• TASK DESCRIPTION:
Return each line of the records below in which the string "shows" turns up.

# # # #

DFT results

Formula & Space group & System & Functional & Magnetic moment [μB per atom] \\
\hline
monoclinic Sn2VS2Se4 & Cm, No. 8 & 2D sheet, 2L & HSE06+D3(BJ) & 0.11 \\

First-principles data

At the r²SCAN level, NaLiMgCl4 (Imma, no. 74) shows an electron band mass of 0.43 m₀.
At the r²SCAN level, Bi2MoO6 (Pbca) shows an electron band mass of 0.37 m₀.
At the r²SCAN level, Y14Ge4O29F5 (P1, no. 1) shows an electron band mass of 6.20 m₀.
According to r²SCAN, Rb2Se2O7 (C2/c, no. 15) has an electron band mass of 0.76 m₀.
According to r²SCAN+rVV10, Ba5Al2As6 (Pbam) has an electron band mass of 0.42 m₀.
At the r²SCAN level, Ra2MgWO6 (Fm-3m, no. 225) shows an electron band mass of 1.20 m₀.
According to r²SCAN, La4Si2O7S3 (I41/amd, no. 141) has an electron band mass of 4.30 m₀.
At the r²SCAN level, RbIF6 (R-3, no. 148) shows an electron band mass of 3.80 m₀.
According to r²SCAN+rVV10, OsOBr2 (Immm, no. 71) has an electron band mass of 0.26 m₀.
According to r²SCAN+U, ZnVP2O7 (P-1) has an electron band mass of 0.52 m₀.
According to r²SCAN, KTlSnF6 (P-31c, no. 163) has an electron band mass of 0.80 m₀.
At the r²SCAN+rVV10 level, Tl2TiBr2Cl4 (C2/m, no. 12) shows an electron band mass of 2.20 m₀.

# # # #

• TASK SOLUTION:
At the r²SCAN level, NaLiMgCl4 (Imma, no. 74) shows an electron band mass of 0.43 m₀.
At the r²SCAN level, Bi2MoO6 (Pbca) shows an electron band mass of 0.37 m₀.
At the r²SCAN level, Y14Ge4O29F5 (P1, no. 1) shows an electron band mass of 6.20 m₀.
At the r²SCAN level, Ra2MgWO6 (Fm-3m, no. 225) shows an electron band mass of 1.20 m₀.
At the r²SCAN level, RbIF6 (R-3, no. 148) shows an electron band mass of 3.80 m₀.
At the r²SCAN+rVV10 level, Tl2TiBr2Cl4 (C2/m, no. 12) shows an electron band mass of 2.20 m₀.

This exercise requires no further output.